▶ **Exercise**: Produce an exact copy of the first line of the data below and each line after it, please, up to and including the one with "Within r²SCAN-D4//ωB97X-D3(BJ), the".

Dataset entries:
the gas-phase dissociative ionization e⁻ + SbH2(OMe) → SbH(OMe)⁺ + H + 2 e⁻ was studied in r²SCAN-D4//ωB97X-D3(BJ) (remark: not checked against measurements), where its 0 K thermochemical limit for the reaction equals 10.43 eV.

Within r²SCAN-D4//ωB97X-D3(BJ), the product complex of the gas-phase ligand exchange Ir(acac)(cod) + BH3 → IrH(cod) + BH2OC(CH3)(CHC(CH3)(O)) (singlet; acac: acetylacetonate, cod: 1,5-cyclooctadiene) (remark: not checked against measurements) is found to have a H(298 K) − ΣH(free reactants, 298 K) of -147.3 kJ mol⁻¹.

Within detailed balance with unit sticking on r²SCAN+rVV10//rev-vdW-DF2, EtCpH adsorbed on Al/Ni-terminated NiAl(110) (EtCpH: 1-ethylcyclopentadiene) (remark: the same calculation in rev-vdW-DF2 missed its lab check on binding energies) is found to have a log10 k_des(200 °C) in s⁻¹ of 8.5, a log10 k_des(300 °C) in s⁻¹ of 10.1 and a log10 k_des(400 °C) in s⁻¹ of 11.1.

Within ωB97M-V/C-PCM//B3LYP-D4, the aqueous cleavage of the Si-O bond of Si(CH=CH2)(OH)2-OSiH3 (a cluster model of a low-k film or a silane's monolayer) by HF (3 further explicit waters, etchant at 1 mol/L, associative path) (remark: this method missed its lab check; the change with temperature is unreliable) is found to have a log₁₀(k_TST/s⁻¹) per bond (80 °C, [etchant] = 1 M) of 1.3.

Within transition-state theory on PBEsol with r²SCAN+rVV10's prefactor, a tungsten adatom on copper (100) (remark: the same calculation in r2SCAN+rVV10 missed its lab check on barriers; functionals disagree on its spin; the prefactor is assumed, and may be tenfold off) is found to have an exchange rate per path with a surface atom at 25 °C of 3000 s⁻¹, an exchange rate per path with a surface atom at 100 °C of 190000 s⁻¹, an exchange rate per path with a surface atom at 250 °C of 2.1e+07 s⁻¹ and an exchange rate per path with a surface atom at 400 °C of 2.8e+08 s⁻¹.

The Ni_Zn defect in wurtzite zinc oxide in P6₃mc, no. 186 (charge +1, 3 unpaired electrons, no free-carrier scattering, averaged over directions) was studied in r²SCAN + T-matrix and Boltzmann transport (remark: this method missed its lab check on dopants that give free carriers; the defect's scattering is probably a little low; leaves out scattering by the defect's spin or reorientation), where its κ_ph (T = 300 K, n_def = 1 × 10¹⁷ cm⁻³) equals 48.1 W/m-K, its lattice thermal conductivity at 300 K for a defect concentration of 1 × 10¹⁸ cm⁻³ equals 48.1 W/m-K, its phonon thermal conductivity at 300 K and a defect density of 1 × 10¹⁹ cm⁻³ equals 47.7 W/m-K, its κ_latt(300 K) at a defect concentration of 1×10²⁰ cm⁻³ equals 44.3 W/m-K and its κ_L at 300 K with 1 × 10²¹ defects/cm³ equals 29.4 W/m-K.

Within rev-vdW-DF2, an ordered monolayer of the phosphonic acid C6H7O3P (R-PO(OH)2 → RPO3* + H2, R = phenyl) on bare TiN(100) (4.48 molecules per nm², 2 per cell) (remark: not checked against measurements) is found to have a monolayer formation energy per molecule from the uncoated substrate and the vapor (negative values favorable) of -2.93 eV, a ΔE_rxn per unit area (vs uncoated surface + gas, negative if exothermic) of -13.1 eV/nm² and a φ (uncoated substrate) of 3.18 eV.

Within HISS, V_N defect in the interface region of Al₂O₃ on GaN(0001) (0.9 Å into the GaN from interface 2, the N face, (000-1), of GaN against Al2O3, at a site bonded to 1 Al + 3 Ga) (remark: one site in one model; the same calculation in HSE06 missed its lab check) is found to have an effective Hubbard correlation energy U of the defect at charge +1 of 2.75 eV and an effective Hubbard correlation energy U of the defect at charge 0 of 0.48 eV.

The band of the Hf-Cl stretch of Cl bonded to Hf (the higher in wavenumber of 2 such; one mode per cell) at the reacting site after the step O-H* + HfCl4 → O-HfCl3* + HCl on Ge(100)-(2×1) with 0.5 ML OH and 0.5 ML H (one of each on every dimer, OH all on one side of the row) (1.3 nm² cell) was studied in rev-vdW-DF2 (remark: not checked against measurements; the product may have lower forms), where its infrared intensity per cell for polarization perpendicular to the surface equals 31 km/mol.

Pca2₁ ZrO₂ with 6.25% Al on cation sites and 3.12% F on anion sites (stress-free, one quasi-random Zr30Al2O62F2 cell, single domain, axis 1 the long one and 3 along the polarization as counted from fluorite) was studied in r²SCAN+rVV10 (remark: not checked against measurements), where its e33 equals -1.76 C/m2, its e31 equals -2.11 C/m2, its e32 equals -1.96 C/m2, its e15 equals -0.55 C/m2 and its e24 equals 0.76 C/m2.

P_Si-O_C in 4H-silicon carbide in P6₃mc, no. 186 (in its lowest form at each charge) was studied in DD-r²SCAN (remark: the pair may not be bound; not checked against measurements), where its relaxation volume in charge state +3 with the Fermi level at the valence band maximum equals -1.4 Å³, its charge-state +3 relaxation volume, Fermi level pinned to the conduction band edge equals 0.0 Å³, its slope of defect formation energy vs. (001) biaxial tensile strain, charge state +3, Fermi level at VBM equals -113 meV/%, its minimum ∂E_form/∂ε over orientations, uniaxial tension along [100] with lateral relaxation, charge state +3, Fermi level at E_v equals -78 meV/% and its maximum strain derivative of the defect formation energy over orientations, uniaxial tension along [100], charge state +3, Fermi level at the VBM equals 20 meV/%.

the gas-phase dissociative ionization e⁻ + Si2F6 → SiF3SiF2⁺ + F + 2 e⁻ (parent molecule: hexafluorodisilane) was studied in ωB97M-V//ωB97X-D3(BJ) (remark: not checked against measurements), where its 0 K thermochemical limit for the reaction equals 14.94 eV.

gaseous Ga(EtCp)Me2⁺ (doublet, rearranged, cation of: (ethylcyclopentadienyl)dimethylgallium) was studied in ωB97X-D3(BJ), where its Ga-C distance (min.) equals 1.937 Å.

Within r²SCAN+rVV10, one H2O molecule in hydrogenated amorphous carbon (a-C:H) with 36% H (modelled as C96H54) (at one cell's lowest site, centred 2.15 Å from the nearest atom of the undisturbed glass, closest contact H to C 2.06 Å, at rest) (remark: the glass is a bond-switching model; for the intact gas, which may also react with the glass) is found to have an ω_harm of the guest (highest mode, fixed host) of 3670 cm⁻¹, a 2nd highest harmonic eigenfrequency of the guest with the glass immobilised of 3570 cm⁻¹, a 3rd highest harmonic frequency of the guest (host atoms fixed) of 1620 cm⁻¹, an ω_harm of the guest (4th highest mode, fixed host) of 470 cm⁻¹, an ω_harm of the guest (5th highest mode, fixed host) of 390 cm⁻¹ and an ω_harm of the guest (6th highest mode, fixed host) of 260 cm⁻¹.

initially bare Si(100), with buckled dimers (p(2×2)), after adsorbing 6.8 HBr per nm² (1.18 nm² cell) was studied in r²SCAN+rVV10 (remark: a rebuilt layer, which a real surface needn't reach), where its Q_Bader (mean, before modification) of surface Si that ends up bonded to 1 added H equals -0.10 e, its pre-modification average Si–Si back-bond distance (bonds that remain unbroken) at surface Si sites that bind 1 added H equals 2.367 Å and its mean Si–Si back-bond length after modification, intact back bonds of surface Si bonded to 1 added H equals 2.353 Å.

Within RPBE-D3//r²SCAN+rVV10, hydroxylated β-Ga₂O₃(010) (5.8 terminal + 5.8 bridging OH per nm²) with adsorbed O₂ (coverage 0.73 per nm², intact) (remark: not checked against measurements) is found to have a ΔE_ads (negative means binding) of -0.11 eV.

▶ **Response to the exercise**:
the gas-phase dissociative ionization e⁻ + SbH2(OMe) → SbH(OMe)⁺ + H + 2 e⁻ was studied in r²SCAN-D4//ωB97X-D3(BJ) (remark: not checked against measurements), where its 0 K thermochemical limit for the reaction equals 10.43 eV.

Within r²SCAN-D4//ωB97X-D3(BJ), the product complex of the gas-phase ligand exchange Ir(acac)(cod) + BH3 → IrH(cod) + BH2OC(CH3)(CHC(CH3)(O)) (singlet; acac: acetylacetonate, cod: 1,5-cyclooctadiene) (remark: not checked against measurements) is found to have a H(298 K) − ΣH(free reactants, 298 K) of -147.3 kJ mol⁻¹.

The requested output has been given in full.